• **Task to carry out**
In the records below, find the line with "O 5.586 6.802 8.55" and the line with "O 0.942 0.512 17.055". Print both exactly, along with every line between them, and no other line.

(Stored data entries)
* * *
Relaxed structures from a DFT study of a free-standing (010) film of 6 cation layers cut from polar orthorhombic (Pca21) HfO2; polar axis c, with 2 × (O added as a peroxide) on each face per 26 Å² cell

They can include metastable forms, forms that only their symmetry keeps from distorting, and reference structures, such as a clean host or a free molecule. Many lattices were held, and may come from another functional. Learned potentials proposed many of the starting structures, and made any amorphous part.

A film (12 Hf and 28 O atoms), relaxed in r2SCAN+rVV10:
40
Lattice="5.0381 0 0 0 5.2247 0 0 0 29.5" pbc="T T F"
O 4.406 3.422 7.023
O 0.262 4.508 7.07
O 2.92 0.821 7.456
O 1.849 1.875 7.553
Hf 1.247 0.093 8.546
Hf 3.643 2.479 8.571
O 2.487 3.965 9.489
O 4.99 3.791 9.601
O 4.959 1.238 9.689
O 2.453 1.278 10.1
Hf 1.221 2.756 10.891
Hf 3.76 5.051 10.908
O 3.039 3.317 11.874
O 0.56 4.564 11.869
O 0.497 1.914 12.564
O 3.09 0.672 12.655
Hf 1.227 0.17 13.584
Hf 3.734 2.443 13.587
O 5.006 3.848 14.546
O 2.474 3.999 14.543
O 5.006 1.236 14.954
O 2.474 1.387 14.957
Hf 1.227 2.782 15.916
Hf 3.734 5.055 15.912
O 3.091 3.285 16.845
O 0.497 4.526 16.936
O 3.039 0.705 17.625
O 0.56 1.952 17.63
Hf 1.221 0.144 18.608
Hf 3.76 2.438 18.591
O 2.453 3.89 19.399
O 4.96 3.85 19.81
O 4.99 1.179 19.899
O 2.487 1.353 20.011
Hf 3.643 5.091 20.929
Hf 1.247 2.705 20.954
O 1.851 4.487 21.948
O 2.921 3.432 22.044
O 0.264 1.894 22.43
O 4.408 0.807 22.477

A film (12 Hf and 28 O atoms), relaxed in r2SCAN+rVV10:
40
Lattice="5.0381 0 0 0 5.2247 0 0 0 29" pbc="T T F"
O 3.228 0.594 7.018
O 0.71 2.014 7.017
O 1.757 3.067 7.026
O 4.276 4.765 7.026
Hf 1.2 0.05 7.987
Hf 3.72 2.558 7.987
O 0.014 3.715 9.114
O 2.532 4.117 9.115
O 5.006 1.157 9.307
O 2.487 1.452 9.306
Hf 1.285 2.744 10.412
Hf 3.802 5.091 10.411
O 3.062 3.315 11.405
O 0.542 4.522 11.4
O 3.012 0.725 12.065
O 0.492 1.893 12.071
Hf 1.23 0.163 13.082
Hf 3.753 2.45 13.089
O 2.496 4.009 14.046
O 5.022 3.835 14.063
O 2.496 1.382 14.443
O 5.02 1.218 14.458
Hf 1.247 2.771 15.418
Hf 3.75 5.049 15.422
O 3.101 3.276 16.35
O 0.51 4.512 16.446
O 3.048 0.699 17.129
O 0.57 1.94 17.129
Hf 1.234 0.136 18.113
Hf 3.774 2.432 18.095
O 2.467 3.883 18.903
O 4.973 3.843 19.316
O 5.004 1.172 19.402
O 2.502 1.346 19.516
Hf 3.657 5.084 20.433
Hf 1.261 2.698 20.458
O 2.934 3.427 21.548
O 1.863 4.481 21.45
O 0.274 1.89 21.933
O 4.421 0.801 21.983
* * *
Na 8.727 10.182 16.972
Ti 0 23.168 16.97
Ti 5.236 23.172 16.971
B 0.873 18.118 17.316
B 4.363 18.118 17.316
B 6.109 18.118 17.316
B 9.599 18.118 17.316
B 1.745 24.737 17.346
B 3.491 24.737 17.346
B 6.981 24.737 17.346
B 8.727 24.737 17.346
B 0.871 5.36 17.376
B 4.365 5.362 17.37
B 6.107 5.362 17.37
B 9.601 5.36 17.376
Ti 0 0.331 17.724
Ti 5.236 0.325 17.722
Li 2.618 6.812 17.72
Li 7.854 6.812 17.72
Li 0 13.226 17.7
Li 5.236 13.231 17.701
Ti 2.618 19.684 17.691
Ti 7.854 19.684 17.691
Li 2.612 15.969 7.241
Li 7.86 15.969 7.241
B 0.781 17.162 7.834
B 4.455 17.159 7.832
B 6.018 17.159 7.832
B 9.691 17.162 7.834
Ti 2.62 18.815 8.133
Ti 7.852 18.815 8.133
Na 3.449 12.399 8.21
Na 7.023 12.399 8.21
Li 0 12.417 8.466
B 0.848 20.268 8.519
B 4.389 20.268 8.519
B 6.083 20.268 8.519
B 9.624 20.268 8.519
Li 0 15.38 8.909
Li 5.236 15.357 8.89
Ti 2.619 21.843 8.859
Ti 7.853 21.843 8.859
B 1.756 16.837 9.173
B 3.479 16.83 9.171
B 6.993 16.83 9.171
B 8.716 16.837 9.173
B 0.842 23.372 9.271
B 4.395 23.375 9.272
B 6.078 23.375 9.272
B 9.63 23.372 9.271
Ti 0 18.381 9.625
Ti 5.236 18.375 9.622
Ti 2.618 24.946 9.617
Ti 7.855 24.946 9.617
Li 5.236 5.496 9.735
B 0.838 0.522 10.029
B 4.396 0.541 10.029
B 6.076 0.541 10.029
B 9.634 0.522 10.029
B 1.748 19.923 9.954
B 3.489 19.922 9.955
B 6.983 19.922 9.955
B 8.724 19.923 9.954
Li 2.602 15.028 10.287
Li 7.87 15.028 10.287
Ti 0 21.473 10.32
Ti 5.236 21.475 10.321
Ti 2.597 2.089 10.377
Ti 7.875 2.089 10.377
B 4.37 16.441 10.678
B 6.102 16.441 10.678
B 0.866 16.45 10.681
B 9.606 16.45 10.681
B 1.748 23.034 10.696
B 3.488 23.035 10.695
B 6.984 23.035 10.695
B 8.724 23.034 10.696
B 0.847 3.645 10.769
* * *
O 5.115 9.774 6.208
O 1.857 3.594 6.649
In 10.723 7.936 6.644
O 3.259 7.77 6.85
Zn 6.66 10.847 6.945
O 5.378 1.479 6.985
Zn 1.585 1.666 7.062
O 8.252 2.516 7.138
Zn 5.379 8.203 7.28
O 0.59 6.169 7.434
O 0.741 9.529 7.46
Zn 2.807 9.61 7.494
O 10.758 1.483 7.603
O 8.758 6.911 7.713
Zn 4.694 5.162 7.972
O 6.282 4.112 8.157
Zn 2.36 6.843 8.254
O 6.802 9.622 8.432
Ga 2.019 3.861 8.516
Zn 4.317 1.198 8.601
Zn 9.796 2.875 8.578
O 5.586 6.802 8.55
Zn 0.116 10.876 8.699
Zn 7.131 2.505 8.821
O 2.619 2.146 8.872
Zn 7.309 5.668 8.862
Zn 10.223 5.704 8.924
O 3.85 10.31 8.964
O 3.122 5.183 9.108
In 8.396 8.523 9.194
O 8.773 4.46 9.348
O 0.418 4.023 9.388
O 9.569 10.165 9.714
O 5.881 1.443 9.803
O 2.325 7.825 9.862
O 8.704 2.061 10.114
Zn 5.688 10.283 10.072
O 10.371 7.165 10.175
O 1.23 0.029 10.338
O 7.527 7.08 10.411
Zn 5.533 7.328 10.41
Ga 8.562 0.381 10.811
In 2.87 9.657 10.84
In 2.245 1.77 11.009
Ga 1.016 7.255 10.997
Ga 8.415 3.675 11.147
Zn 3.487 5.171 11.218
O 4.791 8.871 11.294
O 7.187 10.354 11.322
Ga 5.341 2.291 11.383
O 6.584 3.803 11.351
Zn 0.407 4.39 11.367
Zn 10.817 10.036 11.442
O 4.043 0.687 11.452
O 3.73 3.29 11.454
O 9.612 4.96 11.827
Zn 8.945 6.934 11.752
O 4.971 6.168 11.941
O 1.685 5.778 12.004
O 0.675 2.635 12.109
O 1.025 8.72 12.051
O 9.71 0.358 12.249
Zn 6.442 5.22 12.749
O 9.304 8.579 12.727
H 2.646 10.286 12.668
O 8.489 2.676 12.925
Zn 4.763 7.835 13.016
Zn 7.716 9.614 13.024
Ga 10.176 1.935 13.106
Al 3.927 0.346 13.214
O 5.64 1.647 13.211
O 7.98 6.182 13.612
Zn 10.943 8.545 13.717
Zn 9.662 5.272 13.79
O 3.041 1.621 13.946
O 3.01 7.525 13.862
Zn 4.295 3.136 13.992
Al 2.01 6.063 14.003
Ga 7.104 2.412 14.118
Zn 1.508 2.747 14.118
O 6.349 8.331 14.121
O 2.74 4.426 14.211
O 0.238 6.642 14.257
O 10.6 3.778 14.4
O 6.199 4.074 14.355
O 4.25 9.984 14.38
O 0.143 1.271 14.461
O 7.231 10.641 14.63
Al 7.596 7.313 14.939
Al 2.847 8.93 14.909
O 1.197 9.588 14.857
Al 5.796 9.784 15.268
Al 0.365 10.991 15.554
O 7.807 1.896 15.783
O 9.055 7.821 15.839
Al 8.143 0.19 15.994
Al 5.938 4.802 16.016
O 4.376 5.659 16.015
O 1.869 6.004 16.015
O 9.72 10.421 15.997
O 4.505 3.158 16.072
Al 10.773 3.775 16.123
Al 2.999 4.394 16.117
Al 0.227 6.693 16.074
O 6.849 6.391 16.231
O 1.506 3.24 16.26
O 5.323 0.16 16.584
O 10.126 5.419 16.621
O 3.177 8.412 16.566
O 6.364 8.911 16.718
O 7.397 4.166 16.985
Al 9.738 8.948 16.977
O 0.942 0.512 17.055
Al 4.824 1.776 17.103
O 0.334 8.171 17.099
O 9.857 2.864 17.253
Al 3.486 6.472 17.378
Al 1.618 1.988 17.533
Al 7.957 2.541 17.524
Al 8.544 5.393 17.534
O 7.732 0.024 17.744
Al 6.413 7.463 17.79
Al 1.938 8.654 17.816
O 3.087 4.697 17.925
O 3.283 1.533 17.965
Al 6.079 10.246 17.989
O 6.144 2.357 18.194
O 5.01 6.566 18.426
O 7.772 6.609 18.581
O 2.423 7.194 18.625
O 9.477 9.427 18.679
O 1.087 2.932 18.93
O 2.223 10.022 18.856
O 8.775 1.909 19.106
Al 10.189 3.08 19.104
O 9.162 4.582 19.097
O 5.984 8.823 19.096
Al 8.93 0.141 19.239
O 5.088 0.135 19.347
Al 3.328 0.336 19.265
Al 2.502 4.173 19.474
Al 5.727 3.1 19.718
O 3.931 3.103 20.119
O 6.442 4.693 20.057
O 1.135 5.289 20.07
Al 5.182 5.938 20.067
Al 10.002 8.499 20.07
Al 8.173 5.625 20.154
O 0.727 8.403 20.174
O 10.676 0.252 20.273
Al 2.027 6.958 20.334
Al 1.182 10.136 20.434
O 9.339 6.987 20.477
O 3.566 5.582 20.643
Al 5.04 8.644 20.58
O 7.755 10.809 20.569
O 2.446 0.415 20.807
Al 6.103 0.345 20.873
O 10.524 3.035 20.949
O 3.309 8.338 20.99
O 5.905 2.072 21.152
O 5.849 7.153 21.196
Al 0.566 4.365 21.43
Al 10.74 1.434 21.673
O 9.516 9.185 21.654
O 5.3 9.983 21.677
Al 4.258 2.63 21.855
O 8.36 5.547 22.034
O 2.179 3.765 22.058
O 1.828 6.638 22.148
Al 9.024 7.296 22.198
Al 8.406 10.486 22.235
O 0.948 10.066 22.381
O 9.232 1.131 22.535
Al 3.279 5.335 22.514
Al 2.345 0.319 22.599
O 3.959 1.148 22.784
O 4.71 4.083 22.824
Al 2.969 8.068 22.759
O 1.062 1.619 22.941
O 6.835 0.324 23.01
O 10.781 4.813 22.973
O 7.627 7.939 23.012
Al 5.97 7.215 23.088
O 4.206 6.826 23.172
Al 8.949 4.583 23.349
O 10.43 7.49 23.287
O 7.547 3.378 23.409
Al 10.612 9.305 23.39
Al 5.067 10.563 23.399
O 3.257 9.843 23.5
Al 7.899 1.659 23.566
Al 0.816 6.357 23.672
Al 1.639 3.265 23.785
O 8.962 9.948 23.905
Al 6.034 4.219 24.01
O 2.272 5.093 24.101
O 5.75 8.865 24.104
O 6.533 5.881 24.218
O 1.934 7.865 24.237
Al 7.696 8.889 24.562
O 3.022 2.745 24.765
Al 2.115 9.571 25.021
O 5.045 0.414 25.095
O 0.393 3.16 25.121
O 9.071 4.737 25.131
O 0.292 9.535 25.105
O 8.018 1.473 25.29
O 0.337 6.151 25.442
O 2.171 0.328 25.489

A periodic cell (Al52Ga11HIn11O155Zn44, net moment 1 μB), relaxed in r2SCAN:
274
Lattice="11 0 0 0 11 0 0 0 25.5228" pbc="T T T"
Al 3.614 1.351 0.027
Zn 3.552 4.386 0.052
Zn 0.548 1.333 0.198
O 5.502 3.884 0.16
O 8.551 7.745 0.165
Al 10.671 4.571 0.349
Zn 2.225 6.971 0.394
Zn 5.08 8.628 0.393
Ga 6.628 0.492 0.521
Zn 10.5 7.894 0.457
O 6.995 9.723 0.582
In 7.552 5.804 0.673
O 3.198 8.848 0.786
* * *
• **Finished exercise**
O 5.586 6.802 8.55
Zn 0.116 10.876 8.699
Zn 7.131 2.505 8.821
O 2.619 2.146 8.872
Zn 7.309 5.668 8.862
Zn 10.223 5.704 8.924
O 3.85 10.31 8.964
O 3.122 5.183 9.108
In 8.396 8.523 9.194
O 8.773 4.46 9.348
O 0.418 4.023 9.388
O 9.569 10.165 9.714
O 5.881 1.443 9.803
O 2.325 7.825 9.862
O 8.704 2.061 10.114
Zn 5.688 10.283 10.072
O 10.371 7.165 10.175
O 1.23 0.029 10.338
O 7.527 7.08 10.411
Zn 5.533 7.328 10.41
Ga 8.562 0.381 10.811
In 2.87 9.657 10.84
In 2.245 1.77 11.009
Ga 1.016 7.255 10.997
Ga 8.415 3.675 11.147
Zn 3.487 5.171 11.218
O 4.791 8.871 11.294
O 7.187 10.354 11.322
Ga 5.341 2.291 11.383
O 6.584 3.803 11.351
Zn 0.407 4.39 11.367
Zn 10.817 10.036 11.442
O 4.043 0.687 11.452
O 3.73 3.29 11.454
O 9.612 4.96 11.827
Zn 8.945 6.934 11.752
O 4.971 6.168 11.941
O 1.685 5.778 12.004
O 0.675 2.635 12.109
O 1.025 8.72 12.051
O 9.71 0.358 12.249
Zn 6.442 5.22 12.749
O 9.304 8.579 12.727
H 2.646 10.286 12.668
O 8.489 2.676 12.925
Zn 4.763 7.835 13.016
Zn 7.716 9.614 13.024
Ga 10.176 1.935 13.106
Al 3.927 0.346 13.214
O 5.64 1.647 13.211
O 7.98 6.182 13.612
Zn 10.943 8.545 13.717
Zn 9.662 5.272 13.79
O 3.041 1.621 13.946
O 3.01 7.525 13.862
Zn 4.295 3.136 13.992
Al 2.01 6.063 14.003
Ga 7.104 2.412 14.118
Zn 1.508 2.747 14.118
O 6.349 8.331 14.121
O 2.74 4.426 14.211
O 0.238 6.642 14.257
O 10.6 3.778 14.4
O 6.199 4.074 14.355
O 4.25 9.984 14.38
O 0.143 1.271 14.461
O 7.231 10.641 14.63
Al 7.596 7.313 14.939
Al 2.847 8.93 14.909
O 1.197 9.588 14.857
Al 5.796 9.784 15.268
Al 0.365 10.991 15.554
O 7.807 1.896 15.783
O 9.055 7.821 15.839
Al 8.143 0.19 15.994
Al 5.938 4.802 16.016
O 4.376 5.659 16.015
O 1.869 6.004 16.015
O 9.72 10.421 15.997
O 4.505 3.158 16.072
Al 10.773 3.775 16.123
Al 2.999 4.394 16.117
Al 0.227 6.693 16.074
O 6.849 6.391 16.231
O 1.506 3.24 16.26
O 5.323 0.16 16.584
O 10.126 5.419 16.621
O 3.177 8.412 16.566
O 6.364 8.911 16.718
O 7.397 4.166 16.985
Al 9.738 8.948 16.977
O 0.942 0.512 17.055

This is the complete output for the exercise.